The task: Copy every line in the records below that contains the word "dopant".

(Collected data)
* * *
Estimates, from a fitted model

Each compound, then its ML-estimated volume per atom [Å³]
Zr0.03Mo0.97 15.68
YH5C4SN2O7 10.43
Cs2Mg3O14P4 15.11
CuH4C4S6 15.76
B6F2Ge3O24Sc6Sr 10.68
NOS2Y3 19.02
RhSc2Tm6 26.9
GaGeNaO4 13.95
ML-r2SCAN gives Ca2YbSbO6 (#11) (300 K) an isotopically pure κ_ph of 4.0 W m-1 K-1.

formula & method & remark & Young's modulus [GPa] \\
\hline
a-Zr68N13Zn16Fe3 & ML-r²SCAN & a learned potential made the glass; the modulus is about 15% above a fully relaxed glass's & 95 \\
a-Sn10Te72S18 & ML-r²SCAN+rVV10 & a learned potential made the glass & 20.4 \\
amorphous Fe61B31Si8 & ML-r²SCAN & a learned potential made the glass; the modulus is about 15% above a fully relaxed glass's & 209 \\
amorphous Ge38Ga5Se31Te26 & ML-r²SCAN+rVV10 & a learned potential made the glass & 25.7 \\
a-Ge30Ag52Te18 & ML-r²SCAN+rVV10 & a learned potential made the glass & 44.9 \\
amorphous 32.5Sc2O3-43.7ZnO-23.8HfO2 (mol%) & ML-r²SCAN+rVV10 & a learned potential made the glass & 126 \\
amorphous Nb48Ta21Ga21Ti10 oxide & ML-r²SCAN+rVV10 & a learned potential made the glass & 78 \\
Sr$_{0.79}$Lu$_{0.21}$O$_{0.44}$N$_{0.44}$ glass & ML-r²SCAN+rVV10 & a learned potential made the glass & 50.2 \\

Na8Cd4TeSe3S4 in P21 | ML-r2SCAN+rVV10 | shear modulus: 14.1 GPa
YSc3Co2Ge8Pt2 in Pm, #6 | ML-r²SCAN | shear modulus: 52 GPa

Surrogate-model predictions for known or invented materials.

ML-r²SCAN run on BaSr3Ni [No. 12] finished: λ × ρ0 = 52.4 ×10⁻¹⁶ Ω m²
ML-r²SCAN run on NbV2Sn [No. 123] finished: λ × ρ0 = 19.4 ×10⁻¹⁶ Ω m²
ML-r²SCAN+rVV10 run on CaIrS3 [No. 11] finished: λ × ρ0 = 44.6 ×10⁻¹⁶ Ω m²
ML-r²SCAN run on Y2Pd2Al [No. 127] finished: λ × ρ0 = 15.9 ×10⁻¹⁶ Ω m²
ML-r²SCAN run on Ti2Al5Ge [No. 65] finished: λ × ρ0 = 17.7 ×10⁻¹⁶ Ω m²
ML-r²SCAN run on BaRhIn6 [No. 123] finished: λ × ρ0 = 18.2 ×10⁻¹⁶ Ω m²
ML-r²SCAN run on LaIrGa [Pnma] finished: λ × ρ0 = 18.2 ×10⁻¹⁶ Ω m²
ML-r²SCAN run on Co5Ga2Bi [No. 38] finished: λ × ρ0 = 18.5 ×10⁻¹⁶ Ω m²
ML-r²SCAN run on SrAu3Ga3 [No. 59] finished: λ × ρ0 = 16.6 ×10⁻¹⁶ Ω m²
ML-r²SCAN run on RuIr2Au6 [No. 12] finished: λ × ρ0 = 13.4 ×10⁻¹⁶ Ω m²
ML-r²SCAN run on Y3Cu2 [C2/m] finished: λ × ρ0 = 23.9 ×10⁻¹⁶ Ω m²
ML-r²SCAN+rVV10 run on PSe [No. 164] finished: λ × ρ0 = 375 ×10⁻¹⁶ Ω m²
ML-r²SCAN run on BaSc5Ga7 [No. 44] finished: λ × ρ0 = 23.5 ×10⁻¹⁶ Ω m²
ML-r²SCAN+U run on Ti3Ni4SbO12 [No. 204] finished: λ × ρ0 = 80 ×10⁻¹⁶ Ω m²
ML-r²SCAN run on La2Ta14Ti7Al8Au3 [No. 129] finished: λ × ρ0 = 18.6 ×10⁻¹⁶ Ω m²
ML-r²SCAN run on LiCu2Sn3Pt9 [Pmmm] finished: λ × ρ0 = 18.6 ×10⁻¹⁶ Ω m²
ML-r²SCAN run on ScV2Zn [P4/mmm] finished: λ × ρ0 = 27.7 ×10⁻¹⁶ Ω m²
ML-r²SCAN run on MnAl13 [No. 12] finished: λ × ρ0 = 16.1 ×10⁻¹⁶ Ω m²
ML-r²SCAN+rVV10 run on YScSb [I4/mmm] finished: λ × ρ0 = 20.0 ×10⁻¹⁶ Ω m²
ML-r²SCAN run on Li2PdSb [No. 216] finished: λ × ρ0 = 11.5 ×10⁻¹⁶ Ω m²
ML-r²SCAN run on ScTi3ZnAu4 [No. 65] finished: λ × ρ0 = 20.3 ×10⁻¹⁶ Ω m²
ML-r²SCAN run on V4W5Ru [No. 123] finished: λ × ρ0 = 10.2 ×10⁻¹⁶ Ω m²
ML-r²SCAN run on Al8Ru [I4/mmm] finished: λ × ρ0 = 11.1 ×10⁻¹⁶ Ω m²
ML-r²SCAN run on SrFe2Sn2 [C2/m] finished: λ × ρ0 = 31.9 ×10⁻¹⁶ Ω m²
Properties predicted by machine learning for materials that may not exist

According to ML-r2SCAN+U, Fe/Mn site exchange in MnFe₂O₄ in I4₁/a (charge: 0) has a site-exchange energy for two neighboring atoms of 0.61 eV.
At the ML-r2SCAN+rVV10 level, amorphous Si-Ge-S (35 at.% Ge and 8 at.% S, balance Si) (remark: a learned potential made the glass) shows a density of 3.85 g/cm³.
At the ML-r2SCAN level, the (0001) surface of PuMnGe in P63/mmc shows an E_vac − EF of 2.67 eV.
At the ML-r2SCAN with HSE06 band edges level, a ScPt/InAlP₂ (001) stack (remark: this method failed a lab check) shows an electron injection barrier of 0.89 eV.
At the ML-r2SCAN+rVV10 level, S and Bi on each other's sites in CsScBi4S8 in R-3m (charge: 0) shows a site-exchange energy for two neighboring atoms of 2.95 eV.
According to ML-r2SCAN, NiRuGaAl in Pmmm (remark: without LO-TO splitting) has an ω_max(Γ) of 331 cm-1.
At the ML-r2SCAN level, an amorphous SiO₂/HfO₂ gate stack with 50% Mg–50% Sc oxide dipole layer (remark: a learned potential made the glass; this method failed a lab check; the HfO2 is largely crystalline) shows a change in threshold voltage of -0.256 V.
According to ML-r2SCAN, BaGdSi4N7 in P63mc has an electron effective mass of 0.58 mₑ.
According to ML-r2SCAN+rVV10, BeCN₃H₆Br₃ in Cc has a hole effective mass mp* of 4.5 mₑ.
According to ML-HSE06 with spin–orbit coupling, the InP–InₓGa₁₋ₓAs (x = 0.4375) heterointerface (substrate: In₀.₀₆₂₅Al₀.₉₃₇₅P(001)) (remark: this method failed a lab check) has a conduction band offset (In₀.₄₃₇₅Ga₀.₅₆₂₅As relative to InP) of -0.08 eV.
According to ML-r2SCAN+rVV10 with HSE06 band edges, cubic Pd₃Sn (100)/cubic GeTe (100) (remark: this method failed a lab check) has an electron injection barrier of 0.40 eV.
At the ML-r2SCAN+rVV10 with HSE06 band edges level, ML PtTe₂ in contact with Cd (10-10) (remark: this method failed a lab check) shows an electron injection barrier of 0.66 eV.
According to ML-r2SCAN+rVV10 with HSE06 band edges, cubic PbS (100) on a tetragonal PbO (001) substrate has a valence band offset (PbS relative to PbO) of 0.73 eV.
According to ML-r2SCAN+rVV10, a film of cubic NiSi₂ (110) on cubic ScN (100) (remark: this method failed a lab check) has a W_sep of 1.25 J/m².
According to ML-r2SCAN, Ba₃NiIr₇Pd in C2 has a bulk modulus B0 of 134 GPa.
At the ML-r2SCAN level, the (103) surface of MgMn4Se5 in I-4 shows an ionization energy of 5.82 eV.
According to ML-r2SCAN+rVV10, a film of orthorhombic Rh₂O₃ (100) on hexagonal InGaO₃ (0001) (remark: this method failed a lab check) has a W_sep of 1.81 J/m².
At the ML-r2SCAN, quasi-harmonic to first order level, Ti3InN in Pm-3m shows an αV/3 at 300 K (r2SCAN) of 6.6 ×10⁻⁶ K⁻¹.
At the ML-r2SCAN+U level, the (11-20) surface of Li2GeMo3O8 in P63mc (from the bulk band edges) shows an ionization energy of 5.17 eV.
At the ML model of a dielectric-dependent hybrid with spin–orbit coupling level, the BaₓPb₁₋ₓHfO₃ (x = 0.5)–PbZrO₃ heterointerface (substrate: CaZrO₃(001)) (remark: this method failed a lab check) shows a valence band offset (Ba₀.₅Pb₀.₅HfO₃ relative to PbZrO₃) of -0.32 eV.
At the ML-r2SCAN+rVV10 level, Pnma LaScO3(001) on I-42d CuBSe2(110) (remark: this method failed a lab check) shows a W_sep of 1.34 J/m².
At the ML-HSE06 level, N on S's site in Mg2HgS3 in Cc (remark: further charges may be stable) shows a (+/0) CTL above the VBM of 0.72 eV.
At the ML-HSE06 level, a nitrogen dopant on an oxygen site (N(O)) in Ga₂SiO₅ in Pnnm (remark: further charges may be stable) shows a (0/-) CTL above the VBM of 2.28 eV.
According to ML-r2SCAN, LiAs₄Ir₃Pd₈ in Fm-3m has a bulk modulus B0 of 185 GPa.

Neural-network predictions for real and hypothetical materials (not first-principles results):

formula; symmetry; system; functional; remark; result
Cr; Im3̄m; dilute Sn dopant; ML-r²SCAN; -; solution energy relative to the elemental solute 1.06 eV
Tb3Dy2Te6; C2/m; (11-1) surface; ML-r²SCAN+rVV10; -; WF 3.33 eV
1L WSSe (S side down) in contact with Nb₂CS₂; -; -; ML-r²SCAN+rVV10; -; unrelaxed work of separation W_sep 0.34 J/m2
MgNb₂O₆; P4₂/mnm; O-site N; ML-r²SCAN with HSE06 band edges; further charges may be stable; acceptor ionization energy (0/-) 1.29 eV
Lu2Cr7As9; R-3; -; ML-r²SCAN, quasi-harmonic to first order; -; average linear CTE at 300 K (r2SCAN) 11.6 ×10⁻⁶ K⁻¹
CsLaF4; Pnma; -; ML-r²SCAN; -; ε∞ 2.44
a-Se₅₅Ge₂₄As₁₄Ga₇; -; -; an ML model of a learned potential; -; mass density 4.34 g/cm3
H₉C₅N₂₁O₅; P2₁/m; -; ML-HSE; -; estimated bandgap energy 3.62 eV
Ni5PdZn; Cm; (001) surface; ML-r²SCAN; -; surface formation energy 1.84 J/m2
SrCu₆Si₂; P6₃/mcm; -; ML-r²SCAN; -; shear modulus of elasticity 46.8 GPa
MgPTe₃; R3̄; (101̄4) surface plane, from the bulk band edges; ML-HSE; -; IP 5.81 eV
In₂Pd₂O₇; C2/m; -; ML-r²SCAN+rVV10; -; ΔHf -1.07 eV/atom
TlNi₂GeO₃(AsO₄); R3̄; (0001) surface plane; ML-r²SCAN+U; -; surface formation energy 0.08 J/m2
MgPt₂Zn; I4/mmm; -; ML-r²SCAN; -; ΔHf -0.78 eV/atom
KCuMgSnS₄; I4̄; -; ML-HSE; -; ΔHf -0.93 eV/atom
Tb₃PtSi₂; Pnma; -; ML-r²SCAN; -; ωp 1.76 eV
K(110)/cubic C(110) contact; -; -; ML-r²SCAN+rVV10 with HSE06 band edges; this method failed a lab check; Schottky barrier height for electrons 3.77 eV
InP/In0.75Ga0.25As on GaAs(110); -; -; ML-HSE06 + spin-orbit coupling; this method failed a lab check; barrier height for holes going from InP to In₀.₇₅Ga₀.₂₅As -0.55 eV
Rb₄MnF₆; R3̄c; -; ML-r²SCAN+U; without LO-TO splitting; highest phonon wavenumber at q = 0 (without LO–TO splitting) 368 1/cm
Sr₄Ga₂Bi₂TeRu₂S₁₃; P2₁/c; -; ML-r²SCAN+rVV10; -; estimated bandgap energy 0.93 eV
BaZnO₂; C2; temperature: 300; ML-r²SCAN; -; direction-averaged phonon thermal conductivity of the isotopically pure crystal at 300 K from the Boltzmann transport equation with r2SCAN 2.14 W/m-K
Co₈SnP₂; Immm; -; ML-r²SCAN; -; ΔHf -0.10 eV/atom
CaScIn₆; P4/mmm; -; ML-r²SCAN; -; ωp 6.00 eV
CsNd₂BS₂F₆; Ama2; (113) surface plane; ML-r²SCAN; 4f levels left out; IP 5.36 eV
amorphous Ta₂O₅-doped Al₂O₃ (22 mol% Ta₂O₅); -; -; ML-r²SCAN; a learned potential made the glass; static k value 10.7
La2MgAl7; P-4m2; (112) surface; ML-r²SCAN; -; surface formation energy 0.86 J/m2
Cs3K6Cu3Sn6S16; P-4; -; ML-r²SCAN+rVV10; -; ΔHf -0.94 eV/atom
a-Ta₂O₅-TeO₂-Nb₂O₅ (30.5 mol% TeO₂ and 11 mol% Nb₂O₅, balance Ta₂O₅); -; -; ML-r²SCAN+rVV10; a learned potential made the glass; elastic modulus (E) 80 GPa
Fe8Co2Zn; C2/m; (601) surface; ML-r²SCAN; -; WF 4.55 eV
SrTeSe₂; Pm; Se-site Pt, under the most favorable growth conditions for the defect; ML-r²SCAN+rVV10 with HSE06 band edges; further charges may be stable; formation energy with the Fermi level at midgap 1.86 eV
RbMnYSe₃; Cmcm; -; ML-r²SCAN+rVV10; -; effective mass of holes 2.96 m₀
Na₂Li₂TcO₄; C2/m; -; ML-r²SCAN; -; effective mass of holes 9.3 m₀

Properties predicted by machine learning for possibly hypothetical materials:

Compound  Symmetry  Case  Functional  Remark  Result
P1 Sb1 Sn3  P6_3/mmc  -  ML-r²SCAN+rVV10  -  cohesive energy of the solid 3.3 eV atom⁻¹
Mn1 Se5 Zn4  R3m  Se on the Mn site  ML-r²SCAN+rVV10 with HSE06 band edges  further charges may be stable  donor ionization energy (+1/0) 1.9 eV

At the ML-RPBE level, the Eu2GaSiN(101) surface (P21/m, monoclinic) shows a ΔE_OH* (RPBE) of -1.40 eV.
According to ML-r²SCAN+rVV10, Sr-terminated cubic perovskite-type SrVO3(001) covered by Hf(0001) (remark: this method failed a lab check) has a W_sep of 1.99 J/m^2.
* * *
Response for this exercise:
At the ML-HSE06 level, a nitrogen dopant on an oxygen site (N(O)) in Ga₂SiO₅ in Pnnm (remark: further charges may be stable) shows a (0/-) CTL above the VBM of 2.28 eV.
Cr; Im3̄m; dilute Sn dopant; ML-r²SCAN; -; solution energy relative to the elemental solute 1.06 eV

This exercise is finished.